**DESCRIPTION OF THE TASK**
Copy out each line of the entries where the word "monoclinic" is present.

DATA EXTRACTS Block Start

Crystal, Space group, System, Theory, Remark, Result
ordered Cs₀.₇₅Rb₁.₂₅Se, "Pm, monoclinic", in the Cs₃Rb₅Te₄ lattice, GGA-PBEsol, -, min. optical phonon freq. at Γ (imag. as negative) 18.66 cm⁻¹
Zn3HgSe4, Cm, -, GGA-PBEsol, -, ΔHf -0.53 eV/atom
ZnInGaSe₄, "I4̄, tetragonal", -, r2SCAN+D4, without LO-TO splitting, top zone-centre optical mode 262 cm⁻¹
Hf₂N₂S, "Immm, orthorhombic", "-3.6% strain along the [010] axis, no transverse cell relaxation", HLE17, -, calculated Eg (direct) 2.488 eV
Ba₃GeN, "Pm3̄m, cubic", -, vdW-DF2, -, density of electronic states g(E) within roughly 0.2 eV on either side of the Fermi level 1.525 states/eV per atom; polycrystalline shear modulus in the Voigt-Reuss-Hill approximation 14.04 GPa; E_Hill 36.74 GPa; elastic stiffness constant C11 45.33 GPa; elastic stiffness constant C12 25.14 GPa; elastic stiffness constant C44 17.52 GPa
PbSiS₄, "I4̄, tetragonal", -, AM05, -, hole effective mass (harmonic mean over directions) 0.746 m_e
La₂NiGe₃, "Pmm2, orthorhombic", -, GGA-PBEsol, -, B0 87 GPa
MgSc₂HfO₆, "R3, rhombohedral", -, r²SCAN, -, V/N 11.6 Å^3/atom
MgPt₂Ni, "C2/m, monoclinic", -, r2SCAN+rVV10, -, magnetization M 0.27 μB per atom
ordered In₁.₅Ga₀.₅O₃, "R3, rhombohedral", -, r²SCAN, -, V/N 11.9 Å^3/atom
Ag₅F₄Br, "I4/m, tetragonal", -, GGA-PBEsol, -, density of electronic states g(E) within roughly 0.4 eV on either side of the Fermi level 0.274 states/eV per atom; elastic stiffness constant C11 91.60 GPa; elastic stiffness constant C12 82.89 GPa; elastic stiffness constant C13 38.36 GPa; elastic stiffness constant C33 84.00 GPa; elastic stiffness constant C44 -12.57 GPa
TaMn3Ge2C2, P3m1, -, SevenNet-l3i5 (machine-learned potential), -, polycrystalline shear modulus in the Voigt-Reuss-Hill approximation 52.66 GPa; E_Hill 143.7 GPa; elastic stiffness constant C11 253.9 GPa; elastic stiffness constant C12 156.6 GPa; elastic stiffness constant C13 143.3 GPa; elastic stiffness constant C33 208.3 GPa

DATA EXTRACTS Block End

**SOLUTION FOR THIS EXERCISE**
ordered Cs₀.₇₅Rb₁.₂₅Se, "Pm, monoclinic", in the Cs₃Rb₅Te₄ lattice, GGA-PBEsol, -, min. optical phonon freq. at Γ (imag. as negative) 18.66 cm⁻¹
MgPt₂Ni, "C2/m, monoclinic", -, r2SCAN+rVV10, -, magnetization M 0.27 μB per atom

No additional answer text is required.